Locate all lines in the data below that hold "first" and show them.

=== Begin Enclosure ===

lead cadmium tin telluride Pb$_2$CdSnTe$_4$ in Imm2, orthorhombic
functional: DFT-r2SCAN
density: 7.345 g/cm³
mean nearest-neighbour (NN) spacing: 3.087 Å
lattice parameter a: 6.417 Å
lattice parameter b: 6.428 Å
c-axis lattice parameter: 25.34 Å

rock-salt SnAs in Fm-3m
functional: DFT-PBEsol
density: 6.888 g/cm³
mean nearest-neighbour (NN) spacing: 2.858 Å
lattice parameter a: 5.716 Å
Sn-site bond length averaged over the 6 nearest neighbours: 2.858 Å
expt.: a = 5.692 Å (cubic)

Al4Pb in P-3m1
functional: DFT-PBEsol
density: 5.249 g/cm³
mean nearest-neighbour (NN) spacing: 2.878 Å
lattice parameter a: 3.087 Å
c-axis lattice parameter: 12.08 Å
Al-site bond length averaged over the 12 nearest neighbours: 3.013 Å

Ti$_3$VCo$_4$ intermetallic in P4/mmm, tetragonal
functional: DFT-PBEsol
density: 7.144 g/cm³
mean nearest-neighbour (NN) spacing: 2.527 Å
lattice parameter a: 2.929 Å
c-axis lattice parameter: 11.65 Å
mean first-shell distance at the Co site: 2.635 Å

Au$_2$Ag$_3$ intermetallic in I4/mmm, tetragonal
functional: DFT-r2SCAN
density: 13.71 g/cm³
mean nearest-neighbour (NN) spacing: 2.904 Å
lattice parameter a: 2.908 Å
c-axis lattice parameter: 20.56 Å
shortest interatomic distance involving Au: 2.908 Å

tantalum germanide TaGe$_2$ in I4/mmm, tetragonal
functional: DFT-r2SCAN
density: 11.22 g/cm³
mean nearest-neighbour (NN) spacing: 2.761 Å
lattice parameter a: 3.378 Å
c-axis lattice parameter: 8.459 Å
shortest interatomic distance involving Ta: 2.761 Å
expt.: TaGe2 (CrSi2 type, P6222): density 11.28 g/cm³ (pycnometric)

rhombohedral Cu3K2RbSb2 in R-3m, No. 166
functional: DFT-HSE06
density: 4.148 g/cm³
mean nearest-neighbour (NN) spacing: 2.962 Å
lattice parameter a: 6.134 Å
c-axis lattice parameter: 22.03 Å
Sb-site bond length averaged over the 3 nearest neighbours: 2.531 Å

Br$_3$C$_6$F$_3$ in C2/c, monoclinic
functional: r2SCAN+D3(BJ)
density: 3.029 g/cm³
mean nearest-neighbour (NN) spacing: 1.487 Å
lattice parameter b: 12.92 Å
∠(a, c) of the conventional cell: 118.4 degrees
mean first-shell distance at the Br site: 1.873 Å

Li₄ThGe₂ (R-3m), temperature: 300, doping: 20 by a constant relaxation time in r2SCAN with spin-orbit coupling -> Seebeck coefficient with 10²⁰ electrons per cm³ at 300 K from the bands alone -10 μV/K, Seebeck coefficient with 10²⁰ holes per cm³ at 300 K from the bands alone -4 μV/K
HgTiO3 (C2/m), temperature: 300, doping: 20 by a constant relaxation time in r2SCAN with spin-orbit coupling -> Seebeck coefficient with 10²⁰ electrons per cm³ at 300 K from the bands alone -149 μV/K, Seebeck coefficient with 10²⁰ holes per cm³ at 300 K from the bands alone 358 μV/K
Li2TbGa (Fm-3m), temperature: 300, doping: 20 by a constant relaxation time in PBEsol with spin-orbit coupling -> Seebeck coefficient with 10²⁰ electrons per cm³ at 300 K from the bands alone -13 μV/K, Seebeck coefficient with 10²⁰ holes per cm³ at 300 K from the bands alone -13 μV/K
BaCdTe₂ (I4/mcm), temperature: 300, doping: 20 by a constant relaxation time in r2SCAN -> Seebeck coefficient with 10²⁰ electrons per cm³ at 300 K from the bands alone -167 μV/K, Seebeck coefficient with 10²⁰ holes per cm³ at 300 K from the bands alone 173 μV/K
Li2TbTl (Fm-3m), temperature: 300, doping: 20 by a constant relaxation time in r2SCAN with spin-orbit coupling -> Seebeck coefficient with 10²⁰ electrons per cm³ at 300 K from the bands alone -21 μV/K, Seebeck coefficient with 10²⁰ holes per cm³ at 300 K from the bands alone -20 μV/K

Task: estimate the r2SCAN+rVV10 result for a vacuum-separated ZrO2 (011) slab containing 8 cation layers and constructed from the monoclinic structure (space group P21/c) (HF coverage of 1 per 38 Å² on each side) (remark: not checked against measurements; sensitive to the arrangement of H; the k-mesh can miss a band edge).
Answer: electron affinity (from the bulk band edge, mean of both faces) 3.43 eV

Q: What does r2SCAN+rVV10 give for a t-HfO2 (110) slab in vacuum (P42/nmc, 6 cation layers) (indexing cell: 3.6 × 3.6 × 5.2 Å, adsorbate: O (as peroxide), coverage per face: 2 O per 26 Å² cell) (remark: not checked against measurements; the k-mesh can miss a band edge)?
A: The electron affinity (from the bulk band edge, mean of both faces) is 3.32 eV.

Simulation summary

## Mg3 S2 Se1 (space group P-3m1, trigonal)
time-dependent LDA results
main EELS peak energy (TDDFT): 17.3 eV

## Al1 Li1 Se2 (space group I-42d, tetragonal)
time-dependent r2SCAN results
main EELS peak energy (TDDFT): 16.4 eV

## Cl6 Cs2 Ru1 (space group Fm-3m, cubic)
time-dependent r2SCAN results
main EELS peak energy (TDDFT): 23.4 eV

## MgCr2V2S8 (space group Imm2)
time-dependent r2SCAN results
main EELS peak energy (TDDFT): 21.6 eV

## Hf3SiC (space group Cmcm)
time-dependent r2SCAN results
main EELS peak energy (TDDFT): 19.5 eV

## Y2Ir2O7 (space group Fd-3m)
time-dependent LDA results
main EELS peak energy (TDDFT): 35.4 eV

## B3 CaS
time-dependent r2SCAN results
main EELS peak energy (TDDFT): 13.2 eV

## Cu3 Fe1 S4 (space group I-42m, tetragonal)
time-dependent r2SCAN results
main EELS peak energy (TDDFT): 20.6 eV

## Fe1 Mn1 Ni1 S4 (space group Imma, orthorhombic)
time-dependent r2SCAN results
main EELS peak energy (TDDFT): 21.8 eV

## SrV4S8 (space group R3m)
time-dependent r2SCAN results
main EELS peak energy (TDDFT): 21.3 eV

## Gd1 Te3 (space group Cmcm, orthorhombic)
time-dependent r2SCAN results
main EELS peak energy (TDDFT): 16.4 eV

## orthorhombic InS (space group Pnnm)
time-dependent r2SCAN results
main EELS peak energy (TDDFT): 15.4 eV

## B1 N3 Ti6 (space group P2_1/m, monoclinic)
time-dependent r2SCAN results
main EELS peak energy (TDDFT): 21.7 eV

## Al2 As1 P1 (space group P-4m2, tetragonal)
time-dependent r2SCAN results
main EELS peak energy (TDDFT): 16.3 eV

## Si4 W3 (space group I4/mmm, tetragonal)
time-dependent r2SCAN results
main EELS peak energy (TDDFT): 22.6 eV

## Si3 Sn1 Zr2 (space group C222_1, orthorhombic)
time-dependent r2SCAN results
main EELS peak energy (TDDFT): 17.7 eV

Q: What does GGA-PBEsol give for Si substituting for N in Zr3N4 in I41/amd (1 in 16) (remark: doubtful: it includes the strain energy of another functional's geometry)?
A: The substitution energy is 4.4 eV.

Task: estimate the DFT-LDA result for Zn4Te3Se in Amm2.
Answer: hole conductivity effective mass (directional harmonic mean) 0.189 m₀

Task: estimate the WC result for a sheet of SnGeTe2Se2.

=== End Enclosure ===

■ RESPONSE TO THIS TASK ■
mean first-shell distance at the Co site: 2.635 Å
mean first-shell distance at the Br site: 1.873 Å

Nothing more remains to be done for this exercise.